WORK REQUIRED: Using the material below, return exactly the lines between the one holding "Si -9.339 13.362 8.445" and the one holding "Si -4.195 8.363 11.028", inclusive, and no others.

DATA FOR ANALYSIS:
Relaxed structures from a DFT study of an O vacancy near the interface of Al2O3 on 4H-SiC(0001)

They can include metastable forms and reference structures, such as a clean host or a free molecule. Learned potentials proposed many of the starting structures, and made any amorphous part.

A periodic cell (Al100C150H8O161Si150, charge +1, net moment 1 μB), relaxed in HSE06:
569
Lattice="10.6706 11.0892 0 -11.5242 11.0892 0 0.2194 0.2714 24.2736" pbc="T T T"
C -3.353 11.885 0.113
C 7.741 11.886 0.126
C -0.782 3.081 0.225
C -3.794 3.744 0.211
C 4.267 4.442 0.202
C -4.6 6.658 0.19
C -2.402 8.907 0.239
C -5.502 9.63 0.169
C 5.577 9.633 0.197
C -1.205 14.175 0.217
C -4.219 14.836 0.215
C 3.852 15.534 0.179
C -5.048 17.745 0.234
C 0.001 19.305 0.2
C 0.042 0.092 0.299
C -7.667 7.521 0.259
C 3.418 7.519 0.304
C 0.444 8.2 0.278
C -8.515 10.486 0.263
C 2.575 10.485 0.311
C -0.376 11.19 0.344
C -6.356 12.607 0.328
C 4.736 12.606 0.327
C -2.857 20.003 0.251
C 2.196 2.341 0.387
C 1.282 5.232 0.393
C -1.642 5.974 0.432
C 1.786 13.434 0.385
C 0.854 16.331 0.36
C -2.074 17.07 0.429
Si -6.356 6.198 0.75
Si -2.502 2.518 0.794
Si 4.732 6.193 0.782
Si -4.2 8.399 0.778
Si 6.885 8.4 0.801
Si -5.043 11.356 0.806
Si 6.049 11.356 0.815
Si -2.924 13.611 0.791
Si 5.17 14.36 0.847
Si 0.445 1.837 0.897
Si -3.374 5.446 0.897
Si 1.708 7.004 0.914
Si -7.177 9.214 0.887
Si 3.916 9.211 0.924
Si -10.23 9.902 0.883
Si 0.869 9.905 0.928
Si -2.106 10.682 0.863
Si 8.988 10.678 0.864
Si 0.028 12.944 0.902
Si -5.925 14.359 0.852
Si -3.802 16.538 0.91
Si 1.271 18.112 0.855
Si 2.627 4.051 1.027
Si -1.192 7.69 1.015
Si -8.042 12.162 0.986
Si 3.056 12.168 1.007
Si 2.202 15.154 1.005
Si -1.619 18.792 0.984
Si -0.401 4.734 1.062
Si -0.826 15.833 1.052
C -2.509 2.517 2.725
C -6.367 6.228 2.693
C 4.728 6.224 2.72
C -4.196 8.436 2.703
C 6.896 8.435 2.723
C -5.062 11.383 2.727
C 6.032 11.383 2.734
C -2.932 13.608 2.727
C 0.478 1.799 2.787
C -3.377 5.468 2.784
C 1.745 6.96 2.805
C -7.213 9.207 2.767
C 3.882 9.204 2.796
C -10.191 9.925 2.777
C 0.906 9.923 2.806
C -2.089 10.661 2.761
C 9.01 10.663 2.762
C -8.062 12.146 2.831
C 3.036 12.148 2.845
C 0.055 12.897 2.792
C -5.928 14.357 2.759
C 5.164 14.356 2.752
C -3.801 16.557 2.797
C 1.316 18.059 2.767
C -1.652 18.795 2.843
C 2.609 4.022 2.867
C -0.39 4.735 2.891
C -1.228 7.701 2.859
C 2.18 15.118 2.85
C -0.815 15.831 2.886
Si -5.92 7.948 3.348
Si -1.24 1.296 3.395
Si -2.114 4.228 3.427
Si -5.094 4.995 3.378
Si 3.044 5.753 3.433
Si -2.953 7.199 3.405
Si 5.179 7.945 3.372
Si -8.917 8.691 3.407
Si 2.181 8.688 3.429
Si -0.811 9.439 3.427
Si -3.793 10.158 3.379
Si 7.306 10.157 3.384
Si -6.761 10.909 3.413
Si 4.335 10.909 3.426
Si -9.777 11.643 3.422
Si 1.319 11.65 3.432
Si -1.666 12.39 3.398
Si -4.64 13.113 3.37
Si 6.454 13.114 3.365
Si -7.617 13.873 3.442
Si 3.472 13.88 3.438
Si -2.536 15.321 3.436
Si -5.513 16.083 3.398
Si 2.611 16.853 3.408
Si -3.372 18.29 3.413
Si -1.233 20.527 3.419
Si 0.901 3.504 3.467
Si 0.051 6.47 3.47
Si 0.473 14.604 3.467
Si -0.374 17.569 3.459
C -1.237 1.294 5.294
C 0.906 3.501 5.338
C -2.103 4.237 5.311
C 3.04 5.734 5.32
C 0.048 6.464 5.34
C -2.955 7.205 5.294
C -5.929 7.945 5.263
C 5.168 7.943 5.284
C -8.914 8.684 5.306
C 2.18 8.682 5.317
C -0.81 9.434 5.31
C -3.798 10.156 5.282
C 7.3 10.156 5.285
C -6.778 10.901 5.303
C 4.315 10.9 5.313
C -9.773 11.64 5.311
C 1.32 11.641 5.314
C -1.667 12.384 5.301
C -4.651 13.111 5.282
C 6.442 13.113 5.274
C -7.627 13.859 5.323
C 3.457 13.862 5.318
C 0.471 14.596 5.341
C -2.528 15.329 5.325
C -5.513 16.081 5.299
C 5.575 16.081 5.275
C 2.605 16.83 5.303
C -0.378 17.56 5.338
C -3.375 18.294 5.308
C -1.234 20.523 5.308
Si 0.47 1.776 5.937
Si 2.617 4.003 5.939
Si -0.387 4.73 5.931
Si -3.388 5.478 5.902
Si 4.744 6.224 5.938
Si 1.759 6.956 5.942
Si -1.246 7.704 5.914
Si -4.233 8.438 5.917
Si 6.87 8.437 5.927
Si -7.203 9.175 5.925
Si 3.89 9.172 5.934
Si 0.899 9.915 5.931
Si -2.098 10.658 5.922
Si 9.003 10.657 5.92
Si -5.074 11.385 5.923
Si 6.023 11.387 5.916
Si -8.062 12.131 5.93
Si 3.029 12.132 5.929
Si 0.041 12.868 5.941
Si -2.957 13.606 5.935
Si 8.143 13.602 5.916
Si -5.918 14.353 5.928
Si 5.167 14.353 5.905
Si 2.179 15.101 5.937
Si -0.816 15.831 5.949
Si -3.805 16.57 5.936
Si 4.308 17.317 5.915
Si 1.329 18.052 5.947
Si -1.668 18.796 5.934
Si 0.474 21.002 5.933
C 0.471 1.775 7.823
C 2.616 3.996 7.823
C -0.385 4.726 7.811
C -3.384 5.476 7.777
C 4.739 6.22 7.831
C 1.755 6.943 7.823
C -1.245 7.699 7.786
C -4.235 8.434 7.81
C 6.862 8.437 7.818
C -7.207 9.173 7.827
C 3.877 9.168 7.835
C 0.898 9.9 7.813
C -2.099 10.65 7.811
C 8.999 10.657 7.807
C -5.084 11.376 7.815
C 6.008 11.381 7.803
C -8.065 12.129 7.814
C 3.021 12.125 7.814
C 0.044 12.858 7.824
C -2.963 13.603 7.827
C 8.137 13.599 7.803
C -5.918 14.352 7.816
C 5.16 14.351 7.786
C 2.173 15.092 7.822
C -0.818 15.826 7.831
C -3.8 16.574 7.821
C 4.304 17.313 7.804
C 1.325 18.04 7.834
C -1.67 18.796 7.814
C 0.475 20.992 7.817
Si -0.826 2.999 8.425
Si 1.33 5.215 8.435
Si -1.677 5.973 8.387
Si -4.658 6.705 8.429
Si 0.464 8.169 8.418
Si -2.527 8.92 8.433
Si -0.384 11.124 8.437
Si -3.39 11.87 8.448
Si 7.704 11.873 8.434
Si -6.352 12.625 8.435
Si 4.733 12.624 8.415
Si -9.339 13.362 8.445
Si 1.754 13.365 8.447
Si -1.249 14.09 8.433
Si 6.86 14.847 8.409
Si 3.883 15.585 8.428
Si -0.809 22.219 8.434
Si 3.453 7.441 8.466
Si 8.568 8.934 8.45
Si -5.504 9.655 8.491
Si 5.585 9.659 8.466
Si -8.492 10.406 8.453
Si 2.594 10.405 8.459
Si -4.224 14.864 8.477
Si -7.196 15.576 8.453
Si 0.889 16.316 8.467
Si -2.095 17.077 8.457
Si -5.075 17.8 8.467
Si 3.028 18.544 8.465
Si 0.037 19.266 8.456
C -1.674 5.969 10.247
C -0.846 2.995 10.326
C 1.327 5.193 10.339
C -4.654 6.685 10.305
C 0.466 8.141 10.298
C -2.517 8.906 10.322
C 8.559 8.95 10.332
C -0.377 11.096 10.326
C -3.402 11.851 10.347
C 7.677 11.873 10.335
C -6.355 12.627 10.304
C 4.723 12.631 10.286
C -1.257 14.068 10.305
C 6.852 14.851 10.299
C -7.196 15.567 10.349
C 3.878 15.577 10.32
C -2.08 17.095 10.331
C 0.043 19.256 10.349
C -0.809 22.213 10.317
C 3.428 7.429 10.389
C -5.497 9.634 10.429
C 5.562 9.653 10.377
C -8.495 10.416 10.35
C 2.581 10.407 10.376
C -9.34 13.372 10.354
C 1.758 13.369 10.358
C -4.218 14.88 10.399
C 0.881 16.3 10.377
C -5.079 17.801 10.351
C 3.02 18.543 10.37
Si 0.463 1.763 10.896
Si -0.412 4.737 10.854
Si -3.363 5.481 10.911
Si 1.712 6.906 10.932
Si -1.243 7.665 10.884
Si -2.1 10.625 10.909
Si 8.989 10.671 10.924
Si -8.052 12.143 10.936
Si 0.038 12.842 10.892
Si -2.966 13.585 10.884
Si 8.092 13.597 10.866
Si 5.157 14.347 10.899
Si 2.179 15.099 10.948
Si -0.859 15.807 10.949
Si 4.319 17.303 10.933
Si 0.47 20.975 10.944
Si 2.633 3.996 10.957
Si 4.755 6.205 10.958
Si -4.195 8.363 11.028
Si 6.861 8.428 11.012
Si -7.229 9.178 11.01
Si 3.856 9.158 10.965
Si 0.879 9.842 10.958
Si -5.119 11.385 10.998
Si 5.959 11.388 10.965
Si 3.039 12.149 10.953
Si -5.919 14.334 10.985
Si 1.314 18.018 10.978
Si -1.678 18.823 10.976
Si -3.756 16.643 11.05
H 0.459 1.754 12.376
H 0.073 12.779 12.364
H 4.315 17.273 12.425
O -0.503 4.851 12.477
O -3.17 5.475 12.539
H 4.698 6.181 12.456
O -3.051 13.498 12.54
O 7.967 13.625 12.536
O -0.998 15.686 12.528
O 2.792 4.035 12.63
O 1.613 6.834 12.641
O -1.183 7.636 12.575
O -4.016 8.091 12.594
O 6.892 8.326 12.612
O 3.71 9.239 12.632
O 0.831 9.53 12.603
O -1.993 10.614 12.551
O 9.076 10.821 12.555
O -5.313 11.52 12.64
O 5.735 11.453 12.597
O -7.959 12.226 12.598
O 3.186 12.226 12.631
O -5.953 14.209 12.646
O 5.14 14.287 12.569
O 2.337 15.142 12.627
O 1.406 17.989 12.642
O -1.783 19.034 12.624
O 0.44 20.802 12.585
O -7.373 9.327 12.659
O -3.574 16.869 12.658
Al 4.23 10.853 13.426
Al -2.009 4.229 13.501
Al -3.399 18.551 13.545
Al -2.919 7.132 13.64
Al -0.893 9.276 13.638
Al -6.852 10.964 13.57
Al -4.593 13.346 13.644
Al 3.534 14.044 13.577
Al -0.049 6.212 13.713
Al 2.048 8.465 13.671
Al 9.142 12.269 13.748
Al 6.404 13.473 13.745
Al -7.755 13.83 13.67
Al -2.158 15.021 13.665
Al 1.562 19.682 13.682
Al -1.349 20.623 13.704
Al -1.884 11.98 13.78
Al 2.131 16.62 13.912
Al 2.716 5.385 14.005
O -0.882 2.848 14.139
O -1.135 13.56 14.106
O -0.514 10.918 14.383
O 10.528 11.285 14.368
O -1.623 5.787 14.45
O -3.777 14.781 14.531
O -3.457 3.809 14.594
O 1.079 4.929 14.59
O -2.303 8.684 14.585
O 2.559 10.138 14.566
O -8.399 10.343 14.622
O -3.508 12.019 14.574
O 7.509 12.171 14.577
O -6.566 12.778 14.616
O 4.691 13.119 14.637
O -2.844 20.082 14.606
O 2.937 7.093 14.711
O 0.383 8.058 14.666
O -9.503 13.128 14.666
O 3.506 15.559 14.723
O 2.455 18.284 14.723
O 3.912 4.265 14.796
O 1.649 12.947 14.793
O 0.016 19.914 14.771
Al 0.646 3.183 14.949
Al 1.129 11.265 14.934
Al -9.965 11.354 14.871
O 0.854 15.753 14.938
Al 0.288 14.033 15.011
O -5.876 10.35 15.144
O 5.048 10.557 15.095
O -1.715 16.113 15.073
O -3.792 6.789 15.239
O -3.765 17.897 15.234
Al 6.655 11.197 15.73
Al -3.522 16.166 15.706
Al -3.427 5.139 15.758
Al -4.363 11.103 15.765
Al 3.698 9.675 16.017
Al -0.295 16.616 16.012
Al -7.266 9.646 16.066
Al -2.991 8.237 16.163
Al 4.304 12.487 16.227
Al -3.362 19.514 16.204
Al -6.693 12.465 16.328
Al -6.889 15.508 16.429
Al 3.987 15.517 16.414
Al 3.003 7.108 16.537
Al 0.355 8.098 16.532
Al 2.392 18.314 16.482
O 0.048 2.727 16.625
O -10.431 10.955 16.586
O 0.594 10.986 16.62
O -0.53 13.653 16.596
O 0.531 18.042 16.606
Al -0.044 19.767 16.577
O 2.112 8.876 16.712
O -5.084 15.408 16.714
O 4.473 8.266 16.837
O -8.818 8.969 16.796
O -3.599 9.934 16.848
O 5.796 15.482 16.784
O -6.614 8.037 16.881
O 7.324 10.05 16.869
O -5.006 12.449 16.857
O 5.964 12.485 16.871
O -1.396 7.903 17.047
O 3.37 11.171 16.951
O -2.123 5.061 17.069
O 1.238 6.643 17.09
O -7.525 11.124 17.073
O 3.646 13.893 17.14
O -1.81 19.642 17.136
O 3.914 5.774 17.154
O -7.286 13.887 17.202
O -2.521 16.28 17.311
O 2.83 16.673 17.255
Al 0.345 1.21 17.638
Al -0.088 12.318 17.639
Al -1.086 3.67 17.691
O -3.812 7.41 17.696
Al -4.623 14.003 17.739
Al 6.427 14.012 17.719
O -0.008 15.868 17.685
O -4.263 18.59 17.683
Al -9.147 10.543 17.843
Al 1.834 10.458 17.781
Al -1.446 14.787 17.761
O 8.139 13.772 18.082
Al -2.277 6.535 18.153
Al -5.468 7.757 18.204
Al 5.574 7.791 18.164
O -2.931 13.834 18.164
Al -2.885 17.662 18.349
O -9.551 12.282 18.398
O -1.326 11.336 18.515
O 9.755 11.31 18.497
O 1.479 12.282 18.487
Al 1.515 16.314 18.453
Al 0.71 5.972 18.602
Al -3.863 10.194 18.637
Al 2.931 13.248 18.621
O 0.182 20.254 18.59
O 0.498 9.082 18.659
Al 7.079 10.341 18.66
Al -8.119 13.294 18.666
O -5.459 9.451 18.916
O 5.539 9.491 18.938
Al -1.603 20.277 18.941
O -0.331 2.619 19.109
Al -1.051 9.703 19.142
O -0.754 13.682 19.141
O 2.046 14.716 19.241
O -0.842 6.52 19.252
O -8.339 10.038 19.322
O 2.653 10.019 19.26
O -3.916 11.762 19.427
Al -2.343 12.611 19.395
Al 8.766 12.563 19.363
O -5.342 14.595 19.393
O 5.753 14.56 19.357
O -1.715 18.43 19.417
O 2.647 3.467 19.53
O -5.767 6.461 19.511
O -2.697 9.173 19.522
O 6.97 11.957 19.494
O -6.794 12.294 19.54
O 4.209 12.257 19.485
O -2.979 5.624 19.605
O 5.374 6.551 19.564
O 8.219 9.413 19.584
Al 4.265 10.416 19.723
Al -6.709 10.477 19.676
O -3.39 16.67 19.74
O 1.293 17.591 19.694
Al 1.391 19.584 19.817
Al -4.599 5.161 19.89
O 1.693 6.685 19.876
Al 1.786 8.538 19.913
Al -5.049 16.28 19.944
Al 1.125 2.92 20.091
Al 0.67 13.973 20.108
Al 5.515 13.136 20.449
O -7.682 8.179 20.601
O 3.436 8.317 20.65
Al -5.752 13.324 20.591
Al -1.639 6.153 20.86
O -0.895 9.971 20.928
Al -2.102 17.445 20.905
O -1.306 20.842 20.974
Al -6.663 6.922 21.067
Al 4.405 6.985 21.063
O -10.056 12.491 21.08
O 1.115 12.535 21.115
O 0.652 4.255 21.174
O 9.186 12.312 21.174
O -1.889 12.431 21.225
O 0.247 15.31 21.166
Al -2.5 9.177 21.405
Al 8.52 9.23 21.387
Al 1.068 16.953 21.429
Al 1.521 5.858 21.496
O -6.545 10.339 21.451
O 4.491 10.429 21.498
Al 10.716 11.413 21.5
O 0.964 20.2 21.512
O -2.748 7.381 21.594
O 1.337 9.132 21.594
Al -0.364 11.546 21.586
O 4 13.68 21.603
O 2.994 16.601 21.621
O -4.595 5.17 21.735
O 3.412 5.582 21.671
O -7.136 13.711 21.702
O -0.514 17.971 21.73
O -3.27 18.538 21.688
O -0.122 6.864 21.786
O -5.32 7.889 21.835
O -4.354 13.444 21.785
O 6.766 13.429 21.796
O -5.064 16.271 21.783
O 5.706 7.931 21.908
O -3.762 10.349 21.925
O -1.862 4.653 21.98
Al -8.045 9.366 22.035
O 7.267 10.399 21.954
O -2.282 15.819 22.003
Al 3.011 9.394 22.131
Al -8.606 12.584 22.151
Al 2.609 12.57 22.161
Al -3.271 12.059 22.358
Al 7.843 12.058 22.378
Al -3.459 3.954 22.517
Al -4.146 6.799 22.518
Al -5.301 9.603 22.474
Al 5.755 9.65 22.503
Al -3.864 15.082 22.519
Al -0.436 19.666 22.512
Al 3.51 15.189 22.622
Al -4.647 17.914 22.573
Al 3.883 4.14 22.652
Al -0.255 4.211 22.733
Al 0.053 8.455 22.657
Al -0.691 15.332 22.722
O -8.347 11.002 23.036
O -7.541 8.076 23.121
O -1.686 9.095 23.106
O 2.729 11.003 23.091
O -2.178 20.246 23.126
O 2.55 2.868 23.208
O 3.48 8.077 23.175
O -11.18 11.441 23.16
O -0.073 11.445 23.213
O 2.201 13.932 23.21
O 0.792 16.371 23.219
O 1.22 5.28 23.252
H -6.172 12.876 23.511
H 4.93 12.869 23.506
H -1.364 6.298 23.616
H -1.806 17.388 23.615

YOUR SOLUTION:
Si -9.339 13.362 8.445
Si 1.754 13.365 8.447
Si -1.249 14.09 8.433
Si 6.86 14.847 8.409
Si 3.883 15.585 8.428
Si -0.809 22.219 8.434
Si 3.453 7.441 8.466
Si 8.568 8.934 8.45
Si -5.504 9.655 8.491
Si 5.585 9.659 8.466
Si -8.492 10.406 8.453
Si 2.594 10.405 8.459
Si -4.224 14.864 8.477
Si -7.196 15.576 8.453
Si 0.889 16.316 8.467
Si -2.095 17.077 8.457
Si -5.075 17.8 8.467
Si 3.028 18.544 8.465
Si 0.037 19.266 8.456
C -1.674 5.969 10.247
C -0.846 2.995 10.326
C 1.327 5.193 10.339
C -4.654 6.685 10.305
C 0.466 8.141 10.298
C -2.517 8.906 10.322
C 8.559 8.95 10.332
C -0.377 11.096 10.326
C -3.402 11.851 10.347
C 7.677 11.873 10.335
C -6.355 12.627 10.304
C 4.723 12.631 10.286
C -1.257 14.068 10.305
C 6.852 14.851 10.299
C -7.196 15.567 10.349
C 3.878 15.577 10.32
C -2.08 17.095 10.331
C 0.043 19.256 10.349
C -0.809 22.213 10.317
C 3.428 7.429 10.389
C -5.497 9.634 10.429
C 5.562 9.653 10.377
C -8.495 10.416 10.35
C 2.581 10.407 10.376
C -9.34 13.372 10.354
C 1.758 13.369 10.358
C -4.218 14.88 10.399
C 0.881 16.3 10.377
C -5.079 17.801 10.351
C 3.02 18.543 10.37
Si 0.463 1.763 10.896
Si -0.412 4.737 10.854
Si -3.363 5.481 10.911
Si 1.712 6.906 10.932
Si -1.243 7.665 10.884
Si -2.1 10.625 10.909
Si 8.989 10.671 10.924
Si -8.052 12.143 10.936
Si 0.038 12.842 10.892
Si -2.966 13.585 10.884
Si 8.092 13.597 10.866
Si 5.157 14.347 10.899
Si 2.179 15.099 10.948
Si -0.859 15.807 10.949
Si 4.319 17.303 10.933
Si 0.47 20.975 10.944
Si 2.633 3.996 10.957
Si 4.755 6.205 10.958
Si -4.195 8.363 11.028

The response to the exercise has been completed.